The result should be every line in the data below that carries the string "slab".
[Input records]
Formula & Space group & Case & Method & Remark & Result \\
\hline
aqueous equilibrium [Ce(H2O)9]⁴⁺ + C2H4NO2⁻ ⇌ [Ce(C2H5NO2)(OH)(H2O)5]³⁺ + 3 H2O & - & ligand, in any protonation state: glycinate & ωB97M-V/C-PCM//B3LYP-D4 with no outer waters & the same calculation in ωB97M-V/SMD missed its lab check & log K for binding at 25 °C 42.3 \\
Ge(OMe)4 adsorbed on α-cristobalite SiO2(101) with 4.9 single silanols per nm² & - & coverage 0.61 per nm², intact & r²SCAN+rVV10 & - & adsorbate charge state from Bader charge analysis (net charge, electron gain negative) 0.07 e; adsorption-induced vacuum level shift -0.79 eV \\
F–I pair (neutral atoms, isolated) & - & collision: head-on, energy: CM frame, electronic state: lowest found & scalar-relativistic PBE0 & not checked against measurements & r$_{min}$ at 1 eV 1.513 Å; r$_{min}$ at 3 eV 1.454 Å; r$_{min}$ at 10 eV 1.329 Å; r$_{min}$ at 30 eV 1.163 Å; r$_{min}$ at 100 eV 0.944 Å; r$_{min}$ at 300 eV 0.716 Å \\
amorphous oxide of In and Ga in the atomic ratio 2:1 & - & O atom (bonded to 1 In and 2 Ga; 2.85 Å from the defect) at an O vacancy holding one H (charge +1; as H on metal; the missing O was bonded to 1 In and 2 Ga; nearest metals Ga at 2.1 Å, Ga at 2.5 Å, In at 3.1 Å, Ga at 3.2 Å and Ga at 3.6 Å) & r²SCAN & such values missed their lab check; a learned potential made the glass & nuclear quadrupole coupling constant C_Q of ¹⁷O 5.64 MHz; quadrupole asymmetry parameter η 0.18 \\
hydroxylated (0001) surface of hexagonal La$_2$O$_3$ with 10.0 OH groups per nm² & - & surface O atom (bonded to 4 La; 3.4 Å below the adsorbate-free surface's top heavy atom) beside the adsorbed product of the step O-H* + MoO2Cl2 → O-MoO2Cl* + HCl, adsorption density 0.83 nm⁻² & r²SCAN+rVV10 & one of several forms of this termination; the surface is metastable, as it has a lower form; the product may have lower forms & O-La bond length (min) 2.43 Å; largest bonded O–La distance 2.93 Å \\
t-phase ZrO$_2$ (P42/nmc) with 6.25% Gd (cation-site basis) and 1.56% compensating O vacancies (O-site basis) & - & coherent with the (001) plane of the polar phase at 0% biaxial strain, in its own most stable orientation, one SQS supercell (Zr$_{30}$Gd$_2$O$_{63}$) & PBEsol & the same calculation in r2SCAN+rVV10 missed its lab check & energy difference from the polar Pca2_1 film, E − E$_{film}$(Pca2_1) 8.2 meV per formula unit \\
MgO & Fm-3m & Zn on Mg's site, in its lowest form at each charge & DD-r²SCAN & the supercell may bias an open shell's anisotropy; not checked against measurements & lowest principal value of the elastic dipole tensor for q = +1, E$_F$ = E$_{VBM}$ (positive = expansive) -0.2 eV; elastic dipole tensor, middle principal component, q = +1, E$_F$ at VBM, positive if the defect expands the lattice -0.2 eV; maximum eigenvalue of the elastic dipole tensor P$_{ij}$ for q = +1 and E$_F$ = E$_{VBM}$ (positive = expansive) 3.5 eV \\
gaseous Hf(SiH3)Cl3⁻ & - & doublet, anion of: trichloro(silyl)hafnium & ωB97X-D3(BJ) & - & hafnium–silicon distance 2.705 Å; min. Hf-Cl distance (centre to ligand) 2.406 Å; longest Hf(center)–Cl(ligand) distance 2.415 Å; smallest Cl–Hf–Cl bond angle 105 degrees; widest angle at hafnium between two Hf–Cl bonds 133 degrees; smallest chlorine–hafnium–silicon angle 95 degrees \\
Al(C$_2$H$_5$)$_2$F on the Al/Ir-terminated (110) surface of IrAl & - & - & RPBE//rev-vdW-DF2 & the same calculation in rev-vdW-DF2 missed its lab check & adsorption energy E$_{ads}$ (negative = bound) -0.97 eV; formation energy referenced to solid Al and gas-phase CH$_4$, HF and H$_2$ 0.97 eV \\
a free-standing (001) film of 2 cation layers cut from polar orthorhombic (Pca21) HfO2 & - & polar axis c, 1×2 cell, with 1 × (O²⁻ added on the positive face and O²⁻ taken off on the negative face) per 52 Å² cell, faces named by its polarization as cut & PBEsol on r²SCAN+rVV10 geometries & not checked against measurements; the film left that phase as it relaxed, and what it became depends on the search & surface excess energy per unit area relative to the parent crystal, averaged over both sides 1.334 J/m2; energy with respect to the bulk monoclinic (P21/c) phase 1150.4 meV per cation; vacuum level on the side the polarization points toward minus that on the opposite side 0.00 eV \\
aqueous cleavage of the Ga-O bond of Ga(OH)2(H2O)-OSn(OH)3 (a cluster model of an oxide of In, Ga, Zn or Sn, such as IGZO or ITO) by acid hydrolysis with H3O⁺ & - & microsolvated by 3 additional H2O, c(etchant) = 1 mol/L, bond hydrolysis & ωB97M-V/SMD//B3LYP-D4 & this method missed its lab check; the change with temperature is unreliable; the metal has fewer neighbors than in many solids, so may react far more easily than its film; the metal may hold too few waters; ωB97M-V's barriers on metals are below measured ones; forms with a further bridge, which can be much lower, were left out & Δ‡G at 80 °C (greatest increase from the reactants or any preceding local minimum) 55.7 kJ mol⁻¹; log₁₀(k$_{TST}$/s⁻¹) per bond (80 °C, [etchant] = 1 M) 4.6; Δ‡G at 160 °C (greatest increase from the reactants or any preceding local minimum) 58.8 kJ mol⁻¹; log₁₀(k$_{TST}$/s⁻¹) per bond (160 °C, [etchant] = 1 M) 5.9 \\
4H-CSi & - & point defect N$_{i}$, minimum-energy configuration at every charge state & HSE06 & not checked against measurements & (+1/0) charge transition level above the VBM at -1.5% hydrostatic volume change 0.912 eV; (+1/0) charge transition level above the VBM at +1.5% hydrostatic volume change 0.873 eV; defect level E(+1/0) − E$_v$, (001) biaxial strain of -2% 0.905 eV; defect level E(+1/0) − E$_v$, (001) biaxial strain of +2% 0.736 eV; ε(+1/0) − E$_{VBM}$ for the lowest-energy orientation under [100] uniaxial stress at -1% strain 0.820 eV; ε(+1/0) − E$_{VBM}$ for the lowest-energy orientation under [100] uniaxial stress at +1% strain 0.859 eV \\
amorphous InGaZnO4 & - & In atom (bonded to 5 O; 3.15 Å from the defect) at an O vacancy holding one H (charge +1; as H on metal; the missing O was bonded to 1 In, 1 Ga and 2 Zn; nearest metals Ga at 1.9 Å, Zn at 2.3 Å, Zn at 2.4 Å, In at 2.5 Å and Zn at 3.2 Å) & HSE06 on r²SCAN geometries & such values missed their lab check, which had only other elements; a learned potential made the glass & ¹¹⁵In quadrupolar coupling constant C_Q 331 MHz \\
rupture of the Si–Br bond of the post-halogen-etch silicon model cluster Si(SiH$_3$)$_3$–Br by NH$_3$(aq) & - & 3 extra explicit H2O, [etchant] = 1 M, associative pathway & ωB97M-V/SMD//B3LYP-D4 & this method missed its lab check; no saddle was found, so a constrained structure stands in for it & ΔG(isolated reactants → transition state 2) for cleavage of the Si–Br bond at 25 °C 29.1 kJ mol⁻¹ \\
gaseous ZnMe(SH) & - & name: methyl(sulfanyl)zinc & binary-encounter-Bethe (BEB) theory on Hartree-Fock orbitals with an ωB97M-V threshold & not checked against measurements & total cross section for ionization by electron impact at 70 eV 9.88 Å²; total cross section for ionization by electron impact at 100 eV 9.51 Å²; total cross section for ionization by electron impact at 200 eV 7.59 Å²; total cross section for ionization by electron impact at 500 eV 4.64 Å²; total cross section for ionization by electron impact at 1000 eV 2.90 Å² \\
MoF$_5$* + B* → MoF$_4$* + BF* on Mo(110) (23.2 B/nm² precoverage) & - & surface cell area 1.12 nm² & RPBE//rev-vdW-DF2 & an adsorbed state may be short-lived; a ligand has nearly left the adsorbed molecule; the barrier may be too high, as the path starts above the reactants' lowest state; only an estimate, as no saddle converged & E$_a$,rev (from separately adsorbed products) 2.83 eV \\
As substituting for Si at the Σ7 (321)[-111] symmetric tilt grain boundary in diamond-cubic Si & - & substituting for Si 0.9 Å from the boundary plane, charge 0, one solute atom per 1.66 nm² & r²SCAN & not checked against measurements; a carrier is delocalized, so it depends on the cell's size & E$_{seg}$ relative to a substitutional site in bulk Si (negative if bound) -0.15 eV \\
Ga$_2$O$_3$ in the amorphous phase & - & O atom (bonded to 4 Ga; 3.86 Å from the defect) at interstitial H (charge +1; as a hydroxyl; nearest metals Ga at 2.3 Å, Ga at 2.3 Å, Ga at 2.8 Å, Ga at 2.8 Å and Ga at 3.2 Å) & r²SCAN & such values missed their lab check; a learned potential made the glass & nuclear quadrupole coupling constant C_Q of ¹⁷O -3.08 MHz; quadrupole asymmetry parameter η 0.79 \\
hydroxyl-terminated alpha-Al$_2$O$_3$ (0001) (15.3 bridging OH per nm²) at a HF coverage of 0.7 per nm² & - & 1.37 nm² surface cell & RPBE//r²SCAN+rVV10 & a rebuilt layer, which a real surface needn't reach & vacuum potential energy step change from the unmodified surface, relative to the deep-slab potential 0.08 eV \\
amorphous Si$_3$N$_4$ film surface with NH$_2$ and NH site densities of 4.3 and 4.3 nm⁻², respectively & - & 1-octanethiol adsorbed, 2.33 nm² supercell & rev-vdW-DF2//r²SCAN+rVV10 & not checked against measurements; one patch of a glass that a learned potential made; the slab has a lower form & molecular adsorption energy (negative if bound) -0.96 eV \\
cyclo[CCCHCHCH] adsorbed on Ni/Si-terminated NiSi(111) precovered with 13.0 Si per nm² & - & surface cell area 1.16 nm² & optB88-vdW//rev-vdW-DF2 & the same calculation in rev-vdW-DF2 missed its lab check on clean surfaces & formation energy with CH$_4$(g) and H$_2$(g) as reference states 5.37 eV \\
unpassivated, adsorbate-free Si(001) surface, 2×1 & - & reaction SiH3Cl(g) → SiH2Cl* + H* (dissociative adsorption; SiH2Cl goes to the Ge atom and H to the Si atom) at the two atoms of one dimer (bare Si and bare Ge), 2.36 nm² surface cell & r²SCAN+rVV10 & this method missed its lab check on barriers & activation barrier from the adsorbed state 0.25 eV; TS energy vs. separated reactants -0.25 eV; reverse reaction barrier 1.79 eV \\
gas-phase conversion of Ti(CH$_3$)Cl$_3$ to Ti(SiH$_3$)(CH$_3$)Cl$_2$ via silylation by Si$_2$H$_6$ with release of SiH$_3$Cl & - & - & CCSD(T)//ωB97X-D3(BJ) & not checked against measurements; its basis overbinds saddles with such heavy atoms, so the barrier is probably too low & enthalpy of activation at 298 K (singlet pathway, from separated reactants) 176.5 kJ mol⁻¹ \\
aqueous conversion of [Ru(C2H3O3)(H2O)4]²⁺ (octahedral, doublet, ligand bound by 1 alcohol OH and 1 carboxyl O, protonated at coordinated alcohol O) to [Ru(C2H3O3)(H2O)5]²⁺ (octahedral, doublet, ligand bound by 1 alcohol O, protonated at carboxyl O) & - & balanced by liquid water; ligand, in any protonation state: glycolate & LC-ωPBE-D3(BJ)/SMD//B3LYP-D4 with no outer waters & not checked against measurements & change in standard Gibbs free energy at 25 °C 23.4 kJ mol⁻¹ \\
[/Input records]
_Result of this exercise_:
hydroxyl-terminated alpha-Al$_2$O$_3$ (0001) (15.3 bridging OH per nm²) at a HF coverage of 0.7 per nm² & - & 1.37 nm² surface cell & RPBE//r²SCAN+rVV10 & a rebuilt layer, which a real surface needn't reach & vacuum potential energy step change from the unmodified surface, relative to the deep-slab potential 0.08 eV \\
amorphous Si$_3$N$_4$ film surface with NH$_2$ and NH site densities of 4.3 and 4.3 nm⁻², respectively & - & 1-octanethiol adsorbed, 2.33 nm² supercell & rev-vdW-DF2//r²SCAN+rVV10 & not checked against measurements; one patch of a glass that a learned potential made; the slab has a lower form & molecular adsorption energy (negative if bound) -0.96 eV \\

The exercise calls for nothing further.